What you are asked to do
Copy out each line of the material below that holds the string "fold".
___ The data ___
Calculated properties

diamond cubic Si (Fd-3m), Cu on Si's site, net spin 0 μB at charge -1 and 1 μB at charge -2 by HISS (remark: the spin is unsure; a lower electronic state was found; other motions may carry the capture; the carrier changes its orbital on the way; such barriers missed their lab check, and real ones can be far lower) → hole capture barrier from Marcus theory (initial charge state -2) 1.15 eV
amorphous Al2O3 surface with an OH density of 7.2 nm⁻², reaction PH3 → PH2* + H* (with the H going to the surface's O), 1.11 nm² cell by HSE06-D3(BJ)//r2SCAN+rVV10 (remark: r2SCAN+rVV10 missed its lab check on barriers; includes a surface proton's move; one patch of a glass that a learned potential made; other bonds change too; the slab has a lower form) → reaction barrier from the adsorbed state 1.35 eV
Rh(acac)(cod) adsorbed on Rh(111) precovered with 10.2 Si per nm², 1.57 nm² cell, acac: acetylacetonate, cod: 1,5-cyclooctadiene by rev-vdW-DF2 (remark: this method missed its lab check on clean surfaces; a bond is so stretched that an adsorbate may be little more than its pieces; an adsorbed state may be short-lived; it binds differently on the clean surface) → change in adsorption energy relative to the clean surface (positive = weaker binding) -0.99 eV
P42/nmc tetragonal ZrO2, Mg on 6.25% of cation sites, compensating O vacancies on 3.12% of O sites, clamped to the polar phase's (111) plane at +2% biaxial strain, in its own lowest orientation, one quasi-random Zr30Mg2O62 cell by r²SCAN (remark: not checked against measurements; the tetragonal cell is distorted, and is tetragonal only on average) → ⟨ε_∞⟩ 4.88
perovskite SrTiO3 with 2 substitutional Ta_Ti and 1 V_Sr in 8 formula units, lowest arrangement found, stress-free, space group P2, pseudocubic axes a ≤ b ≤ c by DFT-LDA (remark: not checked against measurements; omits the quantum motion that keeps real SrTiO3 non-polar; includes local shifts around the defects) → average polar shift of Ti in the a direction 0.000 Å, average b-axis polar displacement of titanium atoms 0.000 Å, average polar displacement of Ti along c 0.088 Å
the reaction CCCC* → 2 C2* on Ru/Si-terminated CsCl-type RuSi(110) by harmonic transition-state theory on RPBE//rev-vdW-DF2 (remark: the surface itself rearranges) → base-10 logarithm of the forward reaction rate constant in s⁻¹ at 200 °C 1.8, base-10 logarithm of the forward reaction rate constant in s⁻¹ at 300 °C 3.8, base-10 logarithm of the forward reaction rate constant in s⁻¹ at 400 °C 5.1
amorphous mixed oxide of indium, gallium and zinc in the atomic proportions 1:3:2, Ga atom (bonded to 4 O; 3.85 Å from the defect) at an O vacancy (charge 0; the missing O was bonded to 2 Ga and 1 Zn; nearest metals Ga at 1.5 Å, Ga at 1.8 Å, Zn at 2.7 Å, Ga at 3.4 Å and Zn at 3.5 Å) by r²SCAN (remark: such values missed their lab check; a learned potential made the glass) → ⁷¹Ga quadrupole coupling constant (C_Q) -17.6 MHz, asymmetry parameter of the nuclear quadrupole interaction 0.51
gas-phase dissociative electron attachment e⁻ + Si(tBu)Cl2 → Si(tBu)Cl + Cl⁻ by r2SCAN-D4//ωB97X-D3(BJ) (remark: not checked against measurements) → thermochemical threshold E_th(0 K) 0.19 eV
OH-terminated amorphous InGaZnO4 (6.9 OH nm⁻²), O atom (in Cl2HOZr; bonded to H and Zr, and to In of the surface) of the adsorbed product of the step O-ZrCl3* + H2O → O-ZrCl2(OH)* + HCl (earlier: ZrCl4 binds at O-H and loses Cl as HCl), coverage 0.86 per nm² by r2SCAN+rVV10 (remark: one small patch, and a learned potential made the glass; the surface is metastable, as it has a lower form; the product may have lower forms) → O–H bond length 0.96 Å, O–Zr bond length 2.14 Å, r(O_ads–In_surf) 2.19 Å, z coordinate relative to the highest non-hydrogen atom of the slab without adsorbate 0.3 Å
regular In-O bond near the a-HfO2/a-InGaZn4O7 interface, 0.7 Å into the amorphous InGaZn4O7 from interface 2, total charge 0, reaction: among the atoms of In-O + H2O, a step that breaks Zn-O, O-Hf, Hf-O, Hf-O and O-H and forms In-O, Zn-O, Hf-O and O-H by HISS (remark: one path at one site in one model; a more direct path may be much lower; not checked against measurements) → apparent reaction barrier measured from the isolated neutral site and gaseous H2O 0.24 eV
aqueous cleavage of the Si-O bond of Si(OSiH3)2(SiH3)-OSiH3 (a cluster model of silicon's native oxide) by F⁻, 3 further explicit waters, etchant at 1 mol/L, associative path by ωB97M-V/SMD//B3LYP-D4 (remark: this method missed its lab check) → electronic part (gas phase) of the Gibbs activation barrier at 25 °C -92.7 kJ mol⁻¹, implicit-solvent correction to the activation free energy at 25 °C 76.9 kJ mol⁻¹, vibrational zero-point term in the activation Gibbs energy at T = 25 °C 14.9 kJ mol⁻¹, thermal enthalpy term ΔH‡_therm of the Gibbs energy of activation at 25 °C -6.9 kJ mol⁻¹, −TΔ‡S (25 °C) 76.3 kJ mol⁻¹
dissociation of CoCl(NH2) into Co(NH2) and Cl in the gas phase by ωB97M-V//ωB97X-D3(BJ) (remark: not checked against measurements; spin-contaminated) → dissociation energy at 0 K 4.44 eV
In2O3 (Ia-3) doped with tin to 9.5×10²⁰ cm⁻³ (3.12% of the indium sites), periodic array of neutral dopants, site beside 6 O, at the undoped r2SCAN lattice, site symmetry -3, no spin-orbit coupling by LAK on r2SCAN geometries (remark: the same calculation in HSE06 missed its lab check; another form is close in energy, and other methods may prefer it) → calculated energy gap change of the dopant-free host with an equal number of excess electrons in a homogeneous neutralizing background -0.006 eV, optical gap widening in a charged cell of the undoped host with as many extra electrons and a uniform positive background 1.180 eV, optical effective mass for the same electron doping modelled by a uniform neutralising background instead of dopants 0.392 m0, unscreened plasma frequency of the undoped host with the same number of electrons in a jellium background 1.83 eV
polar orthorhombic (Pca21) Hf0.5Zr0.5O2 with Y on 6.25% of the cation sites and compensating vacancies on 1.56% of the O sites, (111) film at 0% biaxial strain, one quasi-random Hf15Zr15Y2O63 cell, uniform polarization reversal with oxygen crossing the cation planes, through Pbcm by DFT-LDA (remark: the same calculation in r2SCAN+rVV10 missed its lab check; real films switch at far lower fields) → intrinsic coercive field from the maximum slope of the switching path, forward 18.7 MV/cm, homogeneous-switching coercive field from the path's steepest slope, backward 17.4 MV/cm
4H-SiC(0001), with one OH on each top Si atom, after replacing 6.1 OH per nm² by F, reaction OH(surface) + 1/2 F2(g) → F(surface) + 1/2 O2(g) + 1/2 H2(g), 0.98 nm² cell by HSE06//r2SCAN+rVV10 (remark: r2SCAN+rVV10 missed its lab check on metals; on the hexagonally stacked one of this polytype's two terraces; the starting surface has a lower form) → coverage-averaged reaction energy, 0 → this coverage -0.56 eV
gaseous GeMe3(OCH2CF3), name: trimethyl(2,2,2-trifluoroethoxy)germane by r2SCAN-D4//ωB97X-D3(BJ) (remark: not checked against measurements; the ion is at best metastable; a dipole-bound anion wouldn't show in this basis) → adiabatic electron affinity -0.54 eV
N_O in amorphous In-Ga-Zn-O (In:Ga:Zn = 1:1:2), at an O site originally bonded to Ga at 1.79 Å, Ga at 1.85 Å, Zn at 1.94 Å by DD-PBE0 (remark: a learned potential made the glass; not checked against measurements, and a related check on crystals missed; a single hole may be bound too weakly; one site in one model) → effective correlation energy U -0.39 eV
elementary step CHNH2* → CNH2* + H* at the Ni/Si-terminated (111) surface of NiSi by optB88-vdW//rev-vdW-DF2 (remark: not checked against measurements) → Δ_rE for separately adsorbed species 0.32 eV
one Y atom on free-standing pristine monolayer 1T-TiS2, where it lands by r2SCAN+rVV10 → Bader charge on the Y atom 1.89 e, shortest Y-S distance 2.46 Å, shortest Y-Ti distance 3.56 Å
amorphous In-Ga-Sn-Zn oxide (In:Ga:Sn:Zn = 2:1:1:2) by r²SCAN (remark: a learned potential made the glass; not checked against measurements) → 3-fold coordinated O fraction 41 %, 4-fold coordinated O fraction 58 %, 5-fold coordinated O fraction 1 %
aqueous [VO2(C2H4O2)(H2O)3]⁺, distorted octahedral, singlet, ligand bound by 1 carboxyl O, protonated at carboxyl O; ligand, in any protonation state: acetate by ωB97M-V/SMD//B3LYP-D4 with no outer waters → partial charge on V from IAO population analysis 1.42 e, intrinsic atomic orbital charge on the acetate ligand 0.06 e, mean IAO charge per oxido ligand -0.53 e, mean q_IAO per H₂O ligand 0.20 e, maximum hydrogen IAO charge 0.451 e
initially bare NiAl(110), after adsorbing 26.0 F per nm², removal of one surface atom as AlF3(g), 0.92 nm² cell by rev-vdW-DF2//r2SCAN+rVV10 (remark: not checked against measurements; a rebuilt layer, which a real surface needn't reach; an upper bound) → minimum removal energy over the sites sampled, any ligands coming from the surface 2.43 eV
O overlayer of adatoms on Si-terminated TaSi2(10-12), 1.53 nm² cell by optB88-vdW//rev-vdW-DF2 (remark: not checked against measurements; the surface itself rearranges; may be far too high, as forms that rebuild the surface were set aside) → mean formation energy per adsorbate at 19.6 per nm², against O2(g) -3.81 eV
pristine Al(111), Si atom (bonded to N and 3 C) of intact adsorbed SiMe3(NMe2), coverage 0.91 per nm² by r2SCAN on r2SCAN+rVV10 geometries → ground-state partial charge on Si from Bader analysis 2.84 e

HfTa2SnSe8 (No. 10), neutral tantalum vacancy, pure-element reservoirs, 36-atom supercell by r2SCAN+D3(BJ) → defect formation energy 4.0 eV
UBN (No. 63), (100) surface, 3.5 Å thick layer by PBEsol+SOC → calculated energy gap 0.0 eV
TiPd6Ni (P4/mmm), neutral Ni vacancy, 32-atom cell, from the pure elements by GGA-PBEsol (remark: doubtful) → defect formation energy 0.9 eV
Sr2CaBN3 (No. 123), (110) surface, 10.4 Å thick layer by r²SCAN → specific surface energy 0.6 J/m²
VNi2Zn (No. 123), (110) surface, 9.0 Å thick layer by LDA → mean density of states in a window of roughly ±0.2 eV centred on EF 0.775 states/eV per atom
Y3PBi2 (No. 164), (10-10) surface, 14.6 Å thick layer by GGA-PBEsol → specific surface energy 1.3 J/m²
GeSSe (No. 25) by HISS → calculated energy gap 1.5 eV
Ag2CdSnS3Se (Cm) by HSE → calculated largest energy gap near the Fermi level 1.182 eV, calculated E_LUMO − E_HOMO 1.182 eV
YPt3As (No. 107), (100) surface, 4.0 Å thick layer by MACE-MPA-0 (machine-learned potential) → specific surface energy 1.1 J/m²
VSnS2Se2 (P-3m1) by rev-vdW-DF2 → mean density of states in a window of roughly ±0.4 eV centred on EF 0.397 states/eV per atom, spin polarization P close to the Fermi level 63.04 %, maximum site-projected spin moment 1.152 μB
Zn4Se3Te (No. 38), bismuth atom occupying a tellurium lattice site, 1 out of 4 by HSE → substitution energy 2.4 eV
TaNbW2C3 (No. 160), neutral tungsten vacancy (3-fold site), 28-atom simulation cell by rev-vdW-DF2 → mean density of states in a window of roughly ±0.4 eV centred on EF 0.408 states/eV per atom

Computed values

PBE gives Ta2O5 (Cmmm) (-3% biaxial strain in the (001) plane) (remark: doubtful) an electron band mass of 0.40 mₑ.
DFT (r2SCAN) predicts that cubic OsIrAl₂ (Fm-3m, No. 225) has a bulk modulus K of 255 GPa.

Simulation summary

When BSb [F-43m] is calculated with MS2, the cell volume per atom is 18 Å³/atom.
___
Written solution
amorphous In-Ga-Sn-Zn oxide (In:Ga:Sn:Zn = 2:1:1:2) by r²SCAN (remark: a learned potential made the glass; not checked against measurements) → 3-fold coordinated O fraction 41 %, 4-fold coordinated O fraction 58 %, 5-fold coordinated O fraction 1 %
TaNbW2C3 (No. 160), neutral tungsten vacancy (3-fold site), 28-atom simulation cell by rev-vdW-DF2 → mean density of states in a window of roughly ±0.4 eV centred on EF 0.408 states/eV per atom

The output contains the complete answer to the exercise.